**Task brief**
Every line below from the one containing "0.320 states/eV per atom |" through the one containing "0.350 states/eV per atom |" must be transcribed exactly. Omit all lines outside that stretch.

Supplied material below:

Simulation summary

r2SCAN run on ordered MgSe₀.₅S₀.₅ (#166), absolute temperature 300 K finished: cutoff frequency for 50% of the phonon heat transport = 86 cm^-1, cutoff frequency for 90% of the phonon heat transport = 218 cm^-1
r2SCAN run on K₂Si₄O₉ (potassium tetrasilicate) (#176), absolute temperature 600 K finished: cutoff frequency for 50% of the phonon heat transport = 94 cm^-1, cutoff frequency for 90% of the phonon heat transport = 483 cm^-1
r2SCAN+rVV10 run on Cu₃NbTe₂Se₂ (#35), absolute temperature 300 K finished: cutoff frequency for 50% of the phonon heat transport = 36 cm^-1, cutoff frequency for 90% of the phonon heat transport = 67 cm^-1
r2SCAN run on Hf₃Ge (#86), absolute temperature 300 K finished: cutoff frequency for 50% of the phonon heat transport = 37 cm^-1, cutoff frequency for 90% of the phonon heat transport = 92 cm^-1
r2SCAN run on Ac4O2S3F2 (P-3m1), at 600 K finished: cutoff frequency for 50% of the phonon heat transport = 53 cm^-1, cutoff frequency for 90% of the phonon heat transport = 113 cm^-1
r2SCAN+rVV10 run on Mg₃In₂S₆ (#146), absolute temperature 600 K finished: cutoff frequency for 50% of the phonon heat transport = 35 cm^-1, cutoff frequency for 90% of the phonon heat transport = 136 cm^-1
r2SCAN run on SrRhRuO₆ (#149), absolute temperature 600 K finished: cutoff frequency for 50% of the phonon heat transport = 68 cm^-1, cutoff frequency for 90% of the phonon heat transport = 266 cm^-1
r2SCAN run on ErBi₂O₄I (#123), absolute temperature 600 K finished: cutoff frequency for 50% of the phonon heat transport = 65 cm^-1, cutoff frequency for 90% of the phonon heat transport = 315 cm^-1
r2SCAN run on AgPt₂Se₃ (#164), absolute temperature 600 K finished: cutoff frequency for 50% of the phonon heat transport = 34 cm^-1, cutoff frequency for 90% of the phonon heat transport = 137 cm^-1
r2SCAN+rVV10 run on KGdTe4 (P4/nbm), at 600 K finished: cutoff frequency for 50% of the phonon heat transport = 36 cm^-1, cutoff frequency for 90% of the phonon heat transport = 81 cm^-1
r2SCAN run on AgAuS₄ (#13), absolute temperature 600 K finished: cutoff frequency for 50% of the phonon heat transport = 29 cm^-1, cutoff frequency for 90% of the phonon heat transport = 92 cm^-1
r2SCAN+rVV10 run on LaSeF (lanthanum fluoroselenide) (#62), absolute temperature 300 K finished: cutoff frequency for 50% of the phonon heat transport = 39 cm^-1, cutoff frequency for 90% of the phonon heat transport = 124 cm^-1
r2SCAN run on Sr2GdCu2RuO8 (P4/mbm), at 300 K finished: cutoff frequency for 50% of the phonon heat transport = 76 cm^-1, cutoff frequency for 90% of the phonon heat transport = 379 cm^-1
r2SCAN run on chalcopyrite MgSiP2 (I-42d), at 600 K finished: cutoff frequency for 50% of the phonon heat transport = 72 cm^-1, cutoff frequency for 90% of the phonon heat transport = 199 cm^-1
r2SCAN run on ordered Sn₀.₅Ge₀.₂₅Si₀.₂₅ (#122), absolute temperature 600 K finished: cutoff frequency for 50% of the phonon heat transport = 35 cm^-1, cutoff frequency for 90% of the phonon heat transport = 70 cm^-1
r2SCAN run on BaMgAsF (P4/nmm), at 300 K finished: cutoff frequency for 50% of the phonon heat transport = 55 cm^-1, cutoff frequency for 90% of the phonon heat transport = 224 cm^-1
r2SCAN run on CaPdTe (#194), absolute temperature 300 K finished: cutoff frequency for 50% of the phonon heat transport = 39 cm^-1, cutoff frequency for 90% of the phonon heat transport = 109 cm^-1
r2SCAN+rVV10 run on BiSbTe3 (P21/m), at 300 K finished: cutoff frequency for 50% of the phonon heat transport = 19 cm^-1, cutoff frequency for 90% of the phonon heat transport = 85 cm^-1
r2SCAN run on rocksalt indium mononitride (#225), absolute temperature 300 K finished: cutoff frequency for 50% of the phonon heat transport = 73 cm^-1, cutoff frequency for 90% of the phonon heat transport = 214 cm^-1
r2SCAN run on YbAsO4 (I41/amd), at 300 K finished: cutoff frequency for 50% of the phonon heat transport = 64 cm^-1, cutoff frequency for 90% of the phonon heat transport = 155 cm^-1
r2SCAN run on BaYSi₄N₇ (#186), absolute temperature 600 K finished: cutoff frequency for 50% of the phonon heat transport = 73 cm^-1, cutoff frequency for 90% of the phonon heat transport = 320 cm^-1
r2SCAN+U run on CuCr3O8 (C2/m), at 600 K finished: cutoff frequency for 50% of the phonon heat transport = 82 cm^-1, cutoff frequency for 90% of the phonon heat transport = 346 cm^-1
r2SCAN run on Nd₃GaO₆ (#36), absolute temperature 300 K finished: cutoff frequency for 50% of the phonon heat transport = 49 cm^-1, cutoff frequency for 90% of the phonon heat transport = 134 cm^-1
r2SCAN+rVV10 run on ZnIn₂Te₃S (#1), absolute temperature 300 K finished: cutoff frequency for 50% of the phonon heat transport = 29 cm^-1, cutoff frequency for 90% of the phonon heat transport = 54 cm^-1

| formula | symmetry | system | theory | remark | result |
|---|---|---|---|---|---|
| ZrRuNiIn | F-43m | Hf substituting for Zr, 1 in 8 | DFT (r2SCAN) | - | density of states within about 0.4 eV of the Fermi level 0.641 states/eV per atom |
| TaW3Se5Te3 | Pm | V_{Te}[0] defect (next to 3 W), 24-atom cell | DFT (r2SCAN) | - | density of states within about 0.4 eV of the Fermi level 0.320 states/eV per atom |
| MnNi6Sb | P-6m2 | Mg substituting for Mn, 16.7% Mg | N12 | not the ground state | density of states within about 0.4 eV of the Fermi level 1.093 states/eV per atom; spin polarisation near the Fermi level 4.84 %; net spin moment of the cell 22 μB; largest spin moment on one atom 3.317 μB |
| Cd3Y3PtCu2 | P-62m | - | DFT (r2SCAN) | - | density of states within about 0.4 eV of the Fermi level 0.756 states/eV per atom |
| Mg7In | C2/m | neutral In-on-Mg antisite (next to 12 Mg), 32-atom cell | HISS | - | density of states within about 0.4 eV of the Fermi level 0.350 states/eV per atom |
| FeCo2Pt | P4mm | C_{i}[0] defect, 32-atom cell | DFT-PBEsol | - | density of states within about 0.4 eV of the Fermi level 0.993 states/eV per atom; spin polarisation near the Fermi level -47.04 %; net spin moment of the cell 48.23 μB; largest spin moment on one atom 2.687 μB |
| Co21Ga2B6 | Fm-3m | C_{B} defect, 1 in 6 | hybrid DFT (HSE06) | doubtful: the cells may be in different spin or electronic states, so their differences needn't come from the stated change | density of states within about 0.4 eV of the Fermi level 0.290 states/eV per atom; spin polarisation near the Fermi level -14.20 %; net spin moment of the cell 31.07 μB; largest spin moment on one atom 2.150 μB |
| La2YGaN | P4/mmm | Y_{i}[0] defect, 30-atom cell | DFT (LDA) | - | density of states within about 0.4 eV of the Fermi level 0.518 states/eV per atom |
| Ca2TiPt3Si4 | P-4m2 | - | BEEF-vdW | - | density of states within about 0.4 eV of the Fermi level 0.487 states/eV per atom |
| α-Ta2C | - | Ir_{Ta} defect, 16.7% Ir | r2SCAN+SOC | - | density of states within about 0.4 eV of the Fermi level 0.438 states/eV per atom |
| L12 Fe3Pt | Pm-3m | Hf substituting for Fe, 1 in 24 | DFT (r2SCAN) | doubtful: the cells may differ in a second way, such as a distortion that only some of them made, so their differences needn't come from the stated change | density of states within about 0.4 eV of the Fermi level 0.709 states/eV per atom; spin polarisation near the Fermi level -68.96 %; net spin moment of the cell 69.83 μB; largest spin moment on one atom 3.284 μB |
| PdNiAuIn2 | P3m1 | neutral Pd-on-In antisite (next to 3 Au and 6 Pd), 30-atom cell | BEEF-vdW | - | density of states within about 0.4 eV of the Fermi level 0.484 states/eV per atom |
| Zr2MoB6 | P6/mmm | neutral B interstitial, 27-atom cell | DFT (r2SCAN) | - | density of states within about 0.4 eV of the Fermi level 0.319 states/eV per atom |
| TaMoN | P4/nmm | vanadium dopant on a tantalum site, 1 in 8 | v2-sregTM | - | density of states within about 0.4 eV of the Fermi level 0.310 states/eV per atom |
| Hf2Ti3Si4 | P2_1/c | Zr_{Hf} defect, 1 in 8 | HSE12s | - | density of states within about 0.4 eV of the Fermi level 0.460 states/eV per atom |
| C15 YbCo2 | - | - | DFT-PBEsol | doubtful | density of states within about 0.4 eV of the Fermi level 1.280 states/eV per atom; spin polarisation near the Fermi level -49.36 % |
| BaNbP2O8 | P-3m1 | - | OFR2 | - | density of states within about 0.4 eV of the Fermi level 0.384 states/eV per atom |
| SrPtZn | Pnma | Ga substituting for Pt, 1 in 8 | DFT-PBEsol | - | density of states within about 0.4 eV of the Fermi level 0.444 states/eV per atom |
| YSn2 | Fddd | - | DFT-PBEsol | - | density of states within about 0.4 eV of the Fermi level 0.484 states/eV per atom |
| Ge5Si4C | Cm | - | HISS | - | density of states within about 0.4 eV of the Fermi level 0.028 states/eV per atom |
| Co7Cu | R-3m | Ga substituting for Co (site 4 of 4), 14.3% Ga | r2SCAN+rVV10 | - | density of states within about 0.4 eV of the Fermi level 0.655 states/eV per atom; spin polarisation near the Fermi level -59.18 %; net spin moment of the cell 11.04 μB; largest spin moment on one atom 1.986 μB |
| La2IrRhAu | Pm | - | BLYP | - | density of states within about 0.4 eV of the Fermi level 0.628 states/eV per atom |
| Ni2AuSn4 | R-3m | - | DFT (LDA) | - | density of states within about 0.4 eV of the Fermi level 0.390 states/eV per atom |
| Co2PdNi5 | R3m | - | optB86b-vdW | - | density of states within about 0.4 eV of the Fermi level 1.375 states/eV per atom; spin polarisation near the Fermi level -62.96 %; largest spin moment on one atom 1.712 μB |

End of Supplied material.

**Result for this exercise**
| TaW3Se5Te3 | Pm | V_{Te}[0] defect (next to 3 W), 24-atom cell | DFT (r2SCAN) | - | density of states within about 0.4 eV of the Fermi level 0.320 states/eV per atom |
| MnNi6Sb | P-6m2 | Mg substituting for Mn, 16.7% Mg | N12 | not the ground state | density of states within about 0.4 eV of the Fermi level 1.093 states/eV per atom; spin polarisation near the Fermi level 4.84 %; net spin moment of the cell 22 μB; largest spin moment on one atom 3.317 μB |
| Cd3Y3PtCu2 | P-62m | - | DFT (r2SCAN) | - | density of states within about 0.4 eV of the Fermi level 0.756 states/eV per atom |
| Mg7In | C2/m | neutral In-on-Mg antisite (next to 12 Mg), 32-atom cell | HISS | - | density of states within about 0.4 eV of the Fermi level 0.350 states/eV per atom |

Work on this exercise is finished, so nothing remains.